**TASK OBJECTIVE**
Tell how many lines in the data contain the string "biaxial", using a single number as the whole reply.

====== MATERIAL SUPPLIED

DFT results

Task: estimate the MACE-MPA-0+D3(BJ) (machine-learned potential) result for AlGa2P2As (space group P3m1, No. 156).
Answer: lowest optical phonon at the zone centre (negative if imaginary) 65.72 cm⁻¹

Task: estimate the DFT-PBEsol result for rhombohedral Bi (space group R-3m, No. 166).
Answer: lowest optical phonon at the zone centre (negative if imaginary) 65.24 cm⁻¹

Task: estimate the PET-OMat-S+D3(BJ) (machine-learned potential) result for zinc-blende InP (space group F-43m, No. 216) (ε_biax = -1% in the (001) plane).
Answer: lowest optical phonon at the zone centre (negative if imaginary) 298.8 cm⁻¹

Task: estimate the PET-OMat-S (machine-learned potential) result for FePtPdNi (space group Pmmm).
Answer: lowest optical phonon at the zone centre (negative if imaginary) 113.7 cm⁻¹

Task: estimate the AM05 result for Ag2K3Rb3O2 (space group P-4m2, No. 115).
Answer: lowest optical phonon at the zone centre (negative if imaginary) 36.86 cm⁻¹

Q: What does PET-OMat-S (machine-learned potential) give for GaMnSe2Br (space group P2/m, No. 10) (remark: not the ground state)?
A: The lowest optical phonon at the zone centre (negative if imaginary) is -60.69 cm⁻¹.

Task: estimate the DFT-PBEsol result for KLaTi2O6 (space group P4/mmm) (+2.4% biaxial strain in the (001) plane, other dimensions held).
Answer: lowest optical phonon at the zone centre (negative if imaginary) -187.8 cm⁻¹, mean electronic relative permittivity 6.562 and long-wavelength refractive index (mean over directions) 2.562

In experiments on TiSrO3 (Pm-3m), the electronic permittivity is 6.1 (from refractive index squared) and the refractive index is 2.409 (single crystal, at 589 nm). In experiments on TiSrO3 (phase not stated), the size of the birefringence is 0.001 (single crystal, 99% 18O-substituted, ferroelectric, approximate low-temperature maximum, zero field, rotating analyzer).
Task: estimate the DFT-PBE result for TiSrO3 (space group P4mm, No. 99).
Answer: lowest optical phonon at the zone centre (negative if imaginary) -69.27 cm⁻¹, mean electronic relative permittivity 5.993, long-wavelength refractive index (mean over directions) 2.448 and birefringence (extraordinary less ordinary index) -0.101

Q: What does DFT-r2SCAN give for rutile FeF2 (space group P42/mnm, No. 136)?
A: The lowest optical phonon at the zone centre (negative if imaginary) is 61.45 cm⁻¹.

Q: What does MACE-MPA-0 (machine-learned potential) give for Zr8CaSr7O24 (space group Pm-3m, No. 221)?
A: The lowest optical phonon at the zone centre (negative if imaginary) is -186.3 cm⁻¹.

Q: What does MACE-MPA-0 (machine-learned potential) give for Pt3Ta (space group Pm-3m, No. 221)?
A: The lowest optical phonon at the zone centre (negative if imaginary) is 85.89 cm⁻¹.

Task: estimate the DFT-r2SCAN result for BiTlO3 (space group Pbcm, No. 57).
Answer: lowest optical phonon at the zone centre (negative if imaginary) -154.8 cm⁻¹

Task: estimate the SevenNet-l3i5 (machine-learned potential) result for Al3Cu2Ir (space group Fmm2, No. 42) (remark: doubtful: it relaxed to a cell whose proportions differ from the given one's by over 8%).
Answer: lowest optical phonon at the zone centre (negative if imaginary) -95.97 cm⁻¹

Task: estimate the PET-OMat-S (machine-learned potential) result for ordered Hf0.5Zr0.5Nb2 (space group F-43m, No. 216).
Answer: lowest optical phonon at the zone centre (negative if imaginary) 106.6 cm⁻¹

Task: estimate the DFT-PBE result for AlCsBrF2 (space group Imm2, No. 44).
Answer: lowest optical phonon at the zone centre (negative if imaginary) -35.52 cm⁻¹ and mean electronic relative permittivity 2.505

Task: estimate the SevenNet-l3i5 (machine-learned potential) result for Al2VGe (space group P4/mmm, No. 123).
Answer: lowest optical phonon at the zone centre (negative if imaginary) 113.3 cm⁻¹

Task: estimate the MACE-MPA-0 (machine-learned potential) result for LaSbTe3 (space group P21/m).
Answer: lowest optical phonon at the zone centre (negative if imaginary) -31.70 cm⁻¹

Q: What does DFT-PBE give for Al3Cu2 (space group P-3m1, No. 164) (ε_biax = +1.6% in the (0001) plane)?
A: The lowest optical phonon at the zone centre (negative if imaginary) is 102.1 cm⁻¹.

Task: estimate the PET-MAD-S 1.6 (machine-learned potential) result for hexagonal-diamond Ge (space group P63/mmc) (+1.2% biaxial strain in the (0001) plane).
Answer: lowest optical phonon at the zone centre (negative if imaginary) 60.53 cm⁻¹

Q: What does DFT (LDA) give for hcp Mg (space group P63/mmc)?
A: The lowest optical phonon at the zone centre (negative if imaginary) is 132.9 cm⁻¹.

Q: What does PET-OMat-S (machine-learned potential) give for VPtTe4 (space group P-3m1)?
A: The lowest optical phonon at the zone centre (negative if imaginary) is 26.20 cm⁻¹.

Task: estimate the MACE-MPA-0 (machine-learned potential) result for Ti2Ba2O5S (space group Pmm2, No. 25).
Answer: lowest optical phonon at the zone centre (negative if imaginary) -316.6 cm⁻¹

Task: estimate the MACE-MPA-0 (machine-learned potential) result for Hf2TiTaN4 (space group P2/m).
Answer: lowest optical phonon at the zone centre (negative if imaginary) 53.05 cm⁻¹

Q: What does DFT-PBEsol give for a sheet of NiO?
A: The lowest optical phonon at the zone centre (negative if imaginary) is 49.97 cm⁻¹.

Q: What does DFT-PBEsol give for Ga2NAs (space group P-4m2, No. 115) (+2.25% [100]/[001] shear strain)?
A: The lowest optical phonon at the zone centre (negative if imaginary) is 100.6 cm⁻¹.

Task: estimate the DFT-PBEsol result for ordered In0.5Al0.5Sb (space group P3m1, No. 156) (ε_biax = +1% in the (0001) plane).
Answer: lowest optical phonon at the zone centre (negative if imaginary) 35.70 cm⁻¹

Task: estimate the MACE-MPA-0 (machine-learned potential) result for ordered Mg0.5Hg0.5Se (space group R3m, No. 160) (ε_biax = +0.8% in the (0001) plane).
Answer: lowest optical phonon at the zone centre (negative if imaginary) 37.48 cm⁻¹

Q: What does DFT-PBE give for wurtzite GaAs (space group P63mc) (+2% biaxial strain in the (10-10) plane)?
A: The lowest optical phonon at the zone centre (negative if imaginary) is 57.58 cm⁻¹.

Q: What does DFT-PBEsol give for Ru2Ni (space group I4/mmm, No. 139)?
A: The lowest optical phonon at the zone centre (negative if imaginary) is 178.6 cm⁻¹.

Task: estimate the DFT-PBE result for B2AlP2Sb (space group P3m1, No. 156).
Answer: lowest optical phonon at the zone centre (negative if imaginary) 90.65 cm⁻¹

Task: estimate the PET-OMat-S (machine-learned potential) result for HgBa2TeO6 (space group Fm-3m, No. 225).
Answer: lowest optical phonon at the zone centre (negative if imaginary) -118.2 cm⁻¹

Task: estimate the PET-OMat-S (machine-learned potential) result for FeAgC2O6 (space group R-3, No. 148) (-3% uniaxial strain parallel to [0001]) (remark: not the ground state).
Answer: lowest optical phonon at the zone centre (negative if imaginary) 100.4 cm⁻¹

============

**REPLY**
3